GOAL OF THE EXERCISE
Return every line from the one with "AlInN2, Pmc21, -, HSE06" through the one with "Gd4NaS5, R-3m, -, r2SCAN", inclusive, exactly as it appears below.

---

Crystal, Symmetry, Case, Method, Remark, Result, measured
Ca2BiF, P4/nmm, temperature: 300, "self-consistent phonons (a learned potential corrected by r²SCAN, on DFT's structure as the potential relaxed it when warm)", -, "lowest static mode wavenumber in the superlattice at room temperature from SCPH using an r2SCAN-corrected machine-learned force field -35 1/cm; static frequency of the softest cell-doubling mode at room temperature (SCPH, r2SCAN-corrected potential) -35 1/cm; static SCPH frequency of the lowest zone-center optical mode at room temperature using an r2SCAN-corrected MLIP 13 1/cm; static frequency of the softest zone-centre optic mode, when that mode is polar, from SCPH at room temperature using an r²SCAN-corrected interatomic potential 13 1/cm; SCPH anharmonicity parameter σ at room temperature with an interatomic potential corrected to the r2SCAN level 0.459; SCPH atomic volume at room temperature using an r2SCAN-corrected potential 26.75 Å^3/atom", -
(105)-oriented Ga5Mn4Ru surface, P4/mmm, -, r2SCAN meta-GGA, -, work function Φ 4.5 eV, -
Mg23Sr6, Fm-3m, -, fully quasi-harmonic phonons in HSE06 (with r²SCAN's k-mesh correction), -, "average linear thermal expansion coefficient at room temperature (HSE06, full QHA) 24.6 ppm/K", -
(100)-oriented Cu2HgSe2SiTe2 surface, Fmm2, -, r2SCAN meta-GGA, -, surface energy γ 0.4 J m⁻², -
double perovskite O6RuSr2Tb, -, -, "r²SCAN with the gap of HSE06, with independent particles", -, film k at 365 nm 0.53; film RI at 365 nm 2.39, -
Na2Ni3O5, P-1, temperature: 300, Boltzmann equation in r²SCAN+U, -, "mean phonon Γ/ω at room temperature (r2SCAN+U BTE) 1.91 %; coherence fraction κC/κL at room temperature (r2SCAN+U, BTE) 8.93 %", -
(100)-oriented Be2MgTe3 surface, Cmc21, -, r2SCAN meta-GGA, -, ionization potential (IP) 6.0 eV, -
SbScSe3, R3m, -, r2SCAN meta-GGA, -, high-frequency dielectric constant 12.13, -
HgMg4S5, R3m, -, r2SCAN meta-GGA, -, volume 23 Å^3/atom, -
TeO3, R-3c, -, HSE06 hybrid DFT, -, high-frequency dielectric constant 4.13; frequency of the lowest-lying optic mode at the zone centre 237 1/cm; top of the phonon spectrum at Γ with the LO–TO correction applied 918 1/cm, -
As2MnS4, C2/m, -, Boltzmann equation in r²SCAN+rVV10, without scattering by spins, "r2SCAN Boltzmann-transport lattice thermal conductivity anisotropy (highest/lowest direction) at room temperature 5.74; lattice thermal conductivity along the least conductive direction at room temperature (BTE, r2SCAN) 0.70 W/m·K; direction-averaged lattice thermal conductivity κL at room temperature from dispersion-corrected r2SCAN 2.15 W/m·K", -
AsInO3, R3m, temperature: 300, Boltzmann equation in the hybrid HSE06, -, "HSE06-BTE ⟨κl⟩ at room temperature 6.99 W/m·K; κL along the lowest-κ direction at room temperature (HSE06, BTE) 5.85 W/m·K; HSE06 Boltzmann-transport lattice thermal conductivity anisotropy (highest/lowest direction) at room temperature 1.29; average phonon linewidth-to-frequency ratio at room temperature from the Boltzmann transport equation with HSE06 3.23 %; coherence fraction κC/κL at room temperature (HSE06, BTE) 1.90 %", -
Ni5Pd4, I4/mmm, -, GGA-PBEsol, -, "average phonon-limited current spin polarization 83 %; largest phonon-limited transport spin polarisation along any direction 83 %; abs(mean current spin polarization), e–ph scattering only 83 %; electrical resistivity due to phonon scattering at room temperature along the least resistive direction 2.50 micro-ohm cm", -
(110)-oriented Au2Mg3 surface, I4/mmm, -, r2SCAN meta-GGA, -, surface energy γ 0.8 J m⁻², -
Hf2Re2W3, I4/mmm, -, r2SCAN meta-GGA, -, enthalpy of formation -0.2 eV atom⁻¹, -
AlB2InO6, R-3, "temperature: 300, mass of: In, mass: 27.0", "Boltzmann equation in r²SCAN, with In's mass set to 27", -, "Tr(κph)/3 at room temperature from the phonon Boltzmann equation at the r2SCAN level, with one atomic species assigned a different mass 29.73 W/m·K; maximum directional κL at room temperature from the r2SCAN phonon Boltzmann transport equation with one element's mass modified 32.18 W/m·K; κ_lat along the lowest-conductivity axis (T = 300 K, BTE, r²SCAN, mass of one atomic species changed) 24.82 W/m·K; ratio of maximum to minimum directional lattice thermal conductivity at room temperature from the Boltzmann transport equation with r2SCAN and an altered atomic mass for one element 1.30; direction-averaged κL at room temperature without isotope scattering (r2SCAN phonon BTE, modified atomic mass for one element) 30.03 W/m·K; average frequency-normalised phonon broadening at room temperature from Boltzmann transport in r2SCAN with a modified mass for one element 0.70 %", -
Cu2BS3, Cmc21, -, r2SCAN meta-GGA, -, volume 15 Å^3/atom, -
Hf3P, P42/n, (001) surface, r2SCAN meta-GGA, -, surface energy γ 2.1 J m⁻², -
Co3Fe2Ge, P-3m1, compare: mixture, LDA against the same mixture relaxed again, -, energy above the competing phase assemblage in the local-density approximation -6 meV/atom, -
BiLiSr, Pnma, -, HSE06 hybrid DFT, -, highest principal lattice thermal conductivity at room temperature from the Peierls–Boltzmann equation with the HSE06 hybrid functional 2.88 W/m·K, -
Hf4N5Zr, I4/m, -, r2SCAN meta-GGA, -, magnetic moment per atom 0.0 μB per atom, -
AlInN2, Pmc21, -, HSE06 hybrid DFT, -, computed VBM–CBM gap 2.6 eV, "Al0.5In0.5N (alloy, wurtzite, P63mc): optical gap 2.56 eV (film, sputtered on sapphire, degenerate n-type 10^20-10^21 cm-3, Burstein-Moss shifted)"
Gd4NaS5, R-3m, -, r2SCAN meta-GGA, -, computed VBM–CBM gap 0.0 eV, -
GeO4Zr, I41/amd, -, "HSE06, on the structure from r²SCAN, of the electrons alone, at long wavelengths", -, HSE06 birefringence 0.094; HSE06 refractive index 1.980, -
CSeY2, P63/mmc, -, HSE06 hybrid DFT, -, computed VBM–CBM gap 0.5 eV, -
O3Sn2, R-3, -, r²SCAN+rVV10, -, "Λ at κ_cum/κL = 0.5 (r2SCAN phonon BTE, 300 K) 186.3 nm; average LTC at room temperature excluding isotope scattering, from r2SCAN Boltzmann transport calculations 19.97 W/m·K; proportion of heat-carrying phonon scattering due to four-phonon interactions in an r2SCAN BTE calculation at room temperature 4.1 %; ΔκL/κL from natural to isotopically pure composition (r2SCAN+vdW, 300 K) 2.5 %", -
sulvanite Cu3NbSe4, -, "bands: hse06, direction: fastest, kelvin: 300, field: 20, length: 50, mass: 1.0", "ensemble Monte Carlo (on r²SCAN's valleys corrected by HSE06, with an input set by hand)", with an input chosen by hand, "maximum electron drift velocity 0.33 10⁷ cm/s; field strength at which the electron drift velocity rises to 90% of its maximum 64 kV/cm; electron drift velocity at 20 kV/cm 0.143 10⁷ cm/s; mean electron energy ⟨E⟩ (F = 20 kV/cm) 0.046 eV; transient electron drift velocity averaged over the initial 50 nm at 20 kV/cm 0.13 10⁷ cm/s; longitudinal electron mobility (∥ E, Monte Carlo) 83 cm²/Vs", -
Li3Mn2Cl8, P2/c, -, r²SCAN+U+rVV10, -, volume 20 Å^3/atom, -
ZrNbSb, I4/mmm, -, "r²SCAN, with independent particles", -, film k at 365 nm 1.91; film RI at 365 nm 2.52, -
O6RbW2, R3m, ISPIN = 1, r2SCAN meta-GGA, -, volume 15 Å^3/atom, -
N3Sc2Ti, I4/mmm, -, r2SCAN meta-GGA, -, "phonon-limited resistivity at room temperature along the most conductive direction (r2SCAN, with any spin-orbit correction) 14.80 micro-ohm cm", -
Cd2Mg2SeTe3, C2, -, r²SCAN+rVV10, -, bulk modulus B0 43 GPa, -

---

EXERCISE ANSWER
AlInN2, Pmc21, -, HSE06 hybrid DFT, -, computed VBM–CBM gap 2.6 eV, "Al0.5In0.5N (alloy, wurtzite, P63mc): optical gap 2.56 eV (film, sputtered on sapphire, degenerate n-type 10^20-10^21 cm-3, Burstein-Moss shifted)"
Gd4NaS5, R-3m, -, r2SCAN meta-GGA, -, computed VBM–CBM gap 0.0 eV, -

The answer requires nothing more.